- Exercise aim
In the entries below, spot each line with the word "predicted" and copy it.

Saved entries:
================================

| Crystal | Symmetry | Theory | Daylight transmittance of a 10 nm film [%] |
|---|---|---|---|
| tetragonal Cr3Ru9Au4 | I-4m2, tetragonal | ML-DFT-r2SCAN | 10.7 |
| monoclinic Mg15Zn5Ga8Pt12Au10 | Cm, monoclinic | ML-DFT-r2SCAN | 31.3 |
| tetragonal Hf4IrC5 | I4/m, tetragonal | ML-DFT-r2SCAN | 30.0 |
| YZrIrAl | F-43m | ML-DFT-r2SCAN | 31.2 |
| monoclinic Zr8Sc4Zn3Si3C6 | P2/m, monoclinic | ML-DFT-r2SCAN | 28.0 |
| triclinic PtNi2In4 | P-1, triclinic | ML-DFT-r2SCAN | 28.3 |
| monoclinic Mg2CoGa2 | C2/m, monoclinic | ML-DFT-r2SCAN | 21.3 |
| tetragonal Ni4Mo3Al | P4/mmm, tetragonal | ML-DFT-r2SCAN | 15.9 |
Estimates, from a fitted model

Columns: ML-estimated band gap [eV]; ML-estimated formation enthalpy [eV atom⁻¹]
ErBr0.6I1.4 | 1.4 -1.6
V4TbRbO12 | 2.5 -2.7
Ta0.14Ti0.86O2 | 2.9 -3.3
CsMg4As3 | 1.5 -0.80
W5La2BaO14 | 1.0 -2.6
Co3Mn7O15 (space group Cmcm, No. 63) | 1.5 -1.8
Zn0.1Cd0.9Se | 1.8 -0.73
Ba0.9Sr0.1CaSiS4 | 4.0 -1.9
Cs2Ti0.4Sn0.6Br6 | 2.0 -1.6
Te10SiIn6 | 1.0 -0.39
Sn2SbS2Br3 | 1.9 -0.59
ZnScPO | 1.8 -2.0
Mg3CeP3 | 0.9 -1.1
RbCd0.9Mn0.1AsS3 | 2.2 -0.75
AgAlEuS3 (space group Cmcm, No. 63) | 2.3 -1.5
Tb2Al0.33P0.92As0.08S5 | 2.4 -1.6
ML-r²SCAN with HSE06's shift gives amorphous Hf94Co6 oxide (remark: a learned potential made the glass; this method failed a lab check) an estimated E<sub>Tauc</sub> of 4.8 eV.
ML-r²SCAN+U gives CrZrTaO<sub>6</sub> (P4<sub>2</sub>nm, no. 102) a shear modulus of 106 GPa.
ML-r²SCAN+rVV10 predicts that Ta(110) on MgWO4(010) (wolframite structure) (remark: this method failed a lab check) has a work of interfacial separation per unit area of 1.6 J/m².
ML-HSE06 with spin–orbit coupling predicts that AlAs<sub>0.6875</sub>P<sub>0.3125</sub>/Al<sub>0.25</sub>Ga<sub>0.75</sub>As<sub>0.8125</sub>Sb<sub>0.1875</sub>, pseudomorphic on InP(001) (remark: this method failed a lab check) has a hole barrier from AlAs<sub>0.6875</sub>P<sub>0.3125</sub> into Al<sub>0.25</sub>Ga<sub>0.75</sub>As<sub>0.8125</sub>Sb<sub>0.1875</sub> of -0.6 eV.
ML-r²SCAN and HSE06 gives Ba<sub>3</sub>Zn<sub>2</sub>Sn<sub>4</sub>F<sub>18</sub> (P3, no. 143) a static dielectric constant κ of 18.
ML-r²SCAN+rVV10 with HSE06 band edges gives monolayer InSe on CoSi2(111) (remark: this method failed a lab check) an n-type SBH of 0.7 eV.
ML-r2SCAN predicts that Ni<sub>9</sub>AlB<sub>8</sub> (110) (Cmcm, no. 63) has an E<sub>vac</sub> − E<sub>F</sub> of 5.0 eV.
ML-r2SCAN gives a-Al-Zr-K-O (cation ratio Al:Zr:K = 49:29:22) (remark: a learned potential made the glass) a low-frequency dielectric constant of 11.
ML-HSE06 predicts that Cd<sub>16</sub>Cu<sub>3</sub>Ni<sub>60</sub>Pt (P-6m2, no. 187) has an estimated band gap of 0.0 eV.
ML-r2SCAN gives Al<sub>35</sub>O<sub>3</sub>N<sub>33</sub> (P3m1, no. 156) a conduction-band effective mass of 0.4 m_0.
ML-PBEsol+U predicts that Ho<sub>2</sub>Pd<sub>2</sub>O<sub>7</sub> (Fd-3m, no. 227) has a static dielectric constant κ of 17.
ML-r2SCAN predicts that an amorphous SiO<sub>2</sub>–HfO<sub>2</sub> dielectric stack whose gadolinium oxide interlayer contains 10.9×10¹⁴ cations per square centimetre (remark: a learned potential made the glass; this method failed a lab check; the HfO2 is largely crystalline) has a V<sub>th</sub> shift of -0.45 V.
ML-PBEsol predicts that Lu<sub>2</sub>Sc<sub>4</sub>Cr<sub>2</sub>PtN<sub>6</sub> (Cm, no. 8) has an estimated band gap of 0.0 eV.
an ML model of the study of adsorption in HSE06 (starting from r²SCAN's structures) gives TiIr<sub>6</sub>PtW<sub>13</sub> (110) (Immm, no. 71) a DFT-HSE06 adsorption energy of atomic sulfur of -3.0 eV.
ML-r²SCAN+rVV10 gives a-Si<sub>22.4</sub>Zr<sub>7.1</sub>B<sub>6</sub>O<sub>57.4</sub>N<sub>7.1</sub> (remark: a learned potential made the glass) an elastic modulus of 74 GPa.
ML-r2SCAN predicts that Cd<sub>4</sub>Nb<sub>2</sub>Te<sub>9</sub> (C2, no. 5) has an ε<sub>∞</sub> of 11.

# Surrogate-model predictions for possibly hypothetical materials (not calculations)

Y2Mo4O15 (P2_1/c), at 300 K | ML-r2SCAN+U | isotopically pure lattice thermal conductivity: 1.10 W/(m K)
PbTi3O7(001)/ZrS2(0001) heterojunction | ML-r2SCAN+rVV10 with HSE06 band edges | valence offset (film less substrate): 0.11 eV
Mg2Zr2MnGa2NiO12 (P-1) | ML-r2SCAN+U | predicted band gap: 2.09 eV
Nb(100) contact to ML HfSe2 | ML-r2SCAN+rVV10 | unrelaxed work of separation: 2.30 J/m²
{"compound": "(11-2)-oriented OsNbO4 surface", "space_group": "#12", "method": "ML-RPBE", "adsorption energy of H by RPBE [eV]": -0.6}
{"compound": "(10-10)-oriented Zr9Zn4Ag10Pd2 surface", "space_group": "#157", "method": "an ML model of the study of adsorption in HSE06 (starting from r2SCAN+rVV10's structures)", "adsorption energy of O by HSE06 [eV]": -2.8}
{"compound": "LaNi2Al", "space_group": "R-3m", "system": "(0001) surface", "method": "ML-DFT (r2SCAN)", "adsorption energy of O by r2SCAN [eV]": -3.0}
{"compound": "La2Fe12P7", "space_group": "P-6", "system": "(10-10) surface", "method": "ML-DFT (r2SCAN)", "adsorption energy of H by r2SCAN [eV]": -0.9}
{"compound": "(110)-oriented AuNi2Al surface", "space_group": "#225", "method": "ML-RPBE", "adsorption energy of Cl by RPBE [eV]": -1.0}
{"compound": "Ca3Ag20Bi6", "space_group": "Cmc21", "system": "(041) surface", "method": "an ML model of the study of adsorption in HSE06+D4 (starting from r2SCAN's structures)", "adsorption energy of S by HSE06+D4 [eV]": -1.3}
{"compound": "AgIn3As2S2", "space_group": "P-4m2", "system": "(001) surface", "method": "ML-DFT (r2SCAN)", "adsorption energy of H by r2SCAN [eV]": 1.4}
{"compound": "NaCaAlF6·H2O", "space_group": "P21/c", "system": "(101) surface", "method": "an ML model of the study of adsorption in HSE06 (starting from r2SCAN's structures)", "adsorption energy of CO by HSE06 [eV]": -0.2}
{"compound": "(20-1)-oriented Sc6Se5S surface", "space_group": "#12", "method": "an ML model of the study of adsorption in HSE06+D4 (starting from r2SCAN+rVV10's structures)", "adsorption energy of O by HSE06+D4 [eV]": -1.4}
{"compound": "(001)-oriented Fr4Y6Zn6Ge6Te5 surface", "space_group": "#11", "method": "ML-RPBE", "adsorption energy of N by RPBE [eV]": 1.4}
{"compound": "(10-12)-oriented Ba6NiAg surface", "space_group": "#163", "method": "ML-RPBE", "adsorption energy of CH3 by RPBE [eV]": 0.5}
{"compound": "(001)-oriented CoCu4Ge surface", "space_group": "#129", "method": "ML-DFT (r2SCAN)", "adsorption energy of Cl by r2SCAN [eV]": -1.1}
{"compound": "(001)-oriented NbZr surface", "space_group": "#11", "method": "an ML model of the study of adsorption in HSE06+D4 (starting from r2SCAN+rVV10's structures)", "adsorption energy of CO by HSE06+D4 [eV]": -3.6}
{"compound": "Sr5Pt2In", "space_group": "I4/mcm", "system": "(114) surface", "method": "ML-RPBE", "adsorption energy of CH3 by RPBE [eV]": 0.5}
{"compound": "(100)-oriented Rh8AuBi2 surface", "space_group": "#12", "method": "an ML model of the study of adsorption in HSE06 (starting from r2SCAN+rVV10's structures)", "adsorption energy of S by HSE06 [eV]": -1.5}
{"compound": "(100)-oriented TiCoNi2 surface", "space_group": "#38", "method": "ML-RPBE", "adsorption energy of O by RPBE [eV]": -1.0}
{"compound": "(01-1)-oriented LaTi7O12 surface", "space_group": "#1", "method": "ML-RPBE", "adsorption energy of H by RPBE [eV]": -0.3}
{"compound": "(010)-oriented La2IrCu2 surface", "space_group": "#63", "method": "ML-RPBE", "adsorption energy of H by RPBE [eV]": -0.5}
{"compound": "(30-31)-oriented ThSi3OsRu7W surface", "space_group": "#187", "method": "ML-RPBE", "adsorption energy of H by RPBE [eV]": -0.8}
{"compound": "(10-14)-oriented IrB surface", "space_group": "#166", "method": "ML-DFT (r2SCAN)", "adsorption energy of OOH by r2SCAN [eV]": 2.7}
{"compound": "(100)-oriented Y3PdSb7 surface", "space_group": "#11", "method": "ML-RPBE", "adsorption energy of CO by RPBE [eV]": -0.6}
{"compound": "(110)-oriented NpS2Cl2 surface", "space_group": "#12", "method": "an ML model of the study of adsorption in HSE06 (starting from r2SCAN+rVV10's structures)", "adsorption energy of H by HSE06 [eV]": 0.4}
{"compound": "(110)-oriented CoZn4 surface", "space_group": "#87", "method": "ML-RPBE", "adsorption energy of H by RPBE [eV]": -0.1}
{"compound": "(11-21)-oriented Ta2Hf surface", "space_group": "#162", "method": "ML-DFT (r2SCAN)", "adsorption energy of F by r2SCAN [eV]": -2.7}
Machine-learning estimates for materials that may not exist (not simulated directly):

* PbAg₃Cu₂Zn₁₂(110) surface in C222, #21: ML-r2SCAN surface energy σ 0.80 J m⁻²
* Cr₂Ti₃GeC₄(0001) surface in P6₃/mmc, #194: ML-PBEsol surface energy σ 2.04 J m⁻²
* YAu₃V₂₀O₅₆(11̄0) surface in P1̄, #2: ML-r2SCAN+rVV10 surface energy σ 0.49 J m⁻²
* ordered Ta₁.₅Nb₁.₅Ru(101) surface in Immm, #71: ML-r2SCAN surface energy σ 2.97 J m⁻²
* Hf₃ScN₂(101̄1) surface in P6₃/mmc, #194: ML-LDA surface energy σ 2.12 J m⁻²
* In₂ScYO₆(011̄2) surface in R3, #146: ML-r2SCAN surface energy σ 1.28 J m⁻²
* CdAg₂SiTe₄(100) surface in I4̄, #82: ML-r2SCAN surface energy σ 0.40 J m⁻²
* Tl₄Ge₃(101̄1) surface in R3̄m, #166: ML-r2SCAN surface energy σ 0.37 J m⁻²
* Al₃La₄Si(031) surface in Immm, #71: ML-r2SCAN surface energy σ 0.95 J m⁻²
* copper zinc germanium sulfide(100) surface in Pc, #7: ML-r2SCAN surface energy σ 0.48 J m⁻²
* Fe₈Sr₃B₆(113) surface in Fmmm, #69: ML-r2SCAN surface energy σ 1.38 J m⁻²
* K3Al3Sn12Ge8 in Pm-3n, (111) surface: ML-r2SCAN surface energy σ 0.66 J m⁻²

Values estimated by a neural network for possibly hypothetical materials.

Within ML-HSE06 + spin-orbit coupling, the CdₓMg₁₋ₓTe (x = 0.875)/AlₓGa₁₋ₓSb (x = 0.9375) interface on a (001) ZnTe substrate (remark: this method failed a lab check) is found to have an electron barrier from the first layer into the second of 0.4 eV.
the CdS/In₀.₁₈₇₅Al₀.₈₁₂₅As₀.₇₅Sb₀.₂₅ interface on a (001) InP substrate was studied in ML-HSE06 + spin-orbit coupling (remark: this method failed a lab check), where its electron barrier from the first layer into the second equals 1.0 eV.
Within ML-RPBE, the (0001) surface of GaHfN2 in R-3m is found to have an adsorption energy of O by RPBE of 0.3 eV.
Within ML-r2SCAN meta-GGA, Ba3SrGe2 in Pmc21 is found to have a static permittivity of 33.
holmium scandium germanide (Ho₂ScGe₂) in No. 127 was studied in ML-HSE06 hybrid DFT (remark: 4f levels left out), where its predicted band gap equals 0.0 eV.
Within ML-r2SCAN meta-GGA, the (1 1 1) facet of Nb₅Si₂P in No. 140 is found to have a work function of 4.0 eV.
A neutral tin-site vacancy (V(Sn)) in intermetallic La₂Au₃Zn₄Sn in No. 115 (μ_Sn at the Sn-rich limit) was studied in ML-r2SCAN meta-GGA, where its defect formation energy equals 1.4 eV.
non-crystalline Hf₀.₄₂Al₀.₃₈Si₀.₁Zr₀.₁O₁.₈₁ was studied in ML-r2SCAN with HSE06's shift (remark: a learned potential made the glass; this method failed a lab check), where its predicted Tauc gap equals 5.6 eV.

Learned estimates of DFT results:

Crystal  Space group  Case  Functional  Result
Ge4S3Se  P2/c  -  ML-r2SCAN+rVV10  hole mass 0.40 m_e
NbAgTeS₇O₃  No. 163  -  ML-r2SCAN  hole mass 1.78 m_e
RbAcGdHS₄  No. 9  -  ML-r2SCAN  hole mass 1.86 m_e
Ca₂LiSbS₄  No. 42  -  ML-r2SCAN  hole mass 0.39 m_e
CaBeAsF  No. 129  -  ML-HSE06 with spin-orbit coupling where it matters, averaged at 300 K, over all directions  mean hole mass in HSE06 0.45 mₑ
Ba₂TiF₆  No. 61  -  ML-r2SCAN+U  hole mass 31.5 m_e
B₁₂H₁₇N₃O₂  No. 2  -  ML-r2SCAN+rVV10  hole mass 13.0 m_e
BaSrV₄N₈  No. 162  -  ML-r2SCAN  hole mass 1.86 m_e
BaSeO4  I41/a  -  ML-r2SCAN  hole mass 7.7 m_e
Sr₃BaF₈  No. 139  -  ML-r2SCAN  hole mass 4.5 m_e
RbBi(C₂O₄)₂·5H₂O  No. 43  -  ML-r2SCAN+rVV10  hole mass 4.6 m_e
NiNpCl₆  No. 162  -  ML-r2SCAN+rVV10  hole mass 15.0 m_e
Cs₃NaCeTcBr₁₂  No. 156  -  ML-r2SCAN+rVV10  hole mass 5.7 m_e
Cs₃GaP₂  No. 14  -  ML-r2SCAN+rVV10  hole mass 4.6 m_e
K2Hf3OF12  R-3m  -  ML-r2SCAN  hole mass 21.1 m_e
K₃CeBr₆  No. 14  -  ML-r2SCAN+U+rVV10  hole mass 45 m_e
ZnVO₃F  No. 29  -  ML-r2SCAN+rVV10  hole mass 3.3 m_e
Tl₂SeO₃ (thallium(I) selenite)  No. 4  carriers: holes  ML-HSE06 with spin-orbit coupling where it matters, averaged at 300 K, over all directions  mean hole mass in HSE06 2.02 mₑ
Zn₃Co₃(SbO₄)₄  No. 107  -  ML-r2SCAN+U  hole mass 11.2 m_e
In₃VF₆  No. 58  -  ML-r2SCAN+U  hole mass 1.13 m_e
Ba₄Ra₄Li₆W₆O₂₉  No. 159  -  ML-r2SCAN+rVV10  hole mass 5.9 m_e
TlMgIrCl₆  No. 149  -  ML-r2SCAN+rVV10  hole mass 2.57 m_e
BaTc₂O₈  No. 164  -  ML-r2SCAN+rVV10  hole mass 5.0 m_e
Na₂AgBiBr₆  No. 146  -  ML-r2SCAN+rVV10  hole mass 1.74 m_e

================================

- Your solution
Mg2Zr2MnGa2NiO12 (P-1) | ML-r2SCAN+U | predicted band gap: 2.09 eV
holmium scandium germanide (Ho₂ScGe₂) in No. 127 was studied in ML-HSE06 hybrid DFT (remark: 4f levels left out), where its predicted band gap equals 0.0 eV.
non-crystalline Hf₀.₄₂Al₀.₃₈Si₀.₁Zr₀.₁O₁.₈₁ was studied in ML-r2SCAN with HSE06's shift (remark: a learned potential made the glass; this method failed a lab check), where its predicted Tauc gap equals 5.6 eV.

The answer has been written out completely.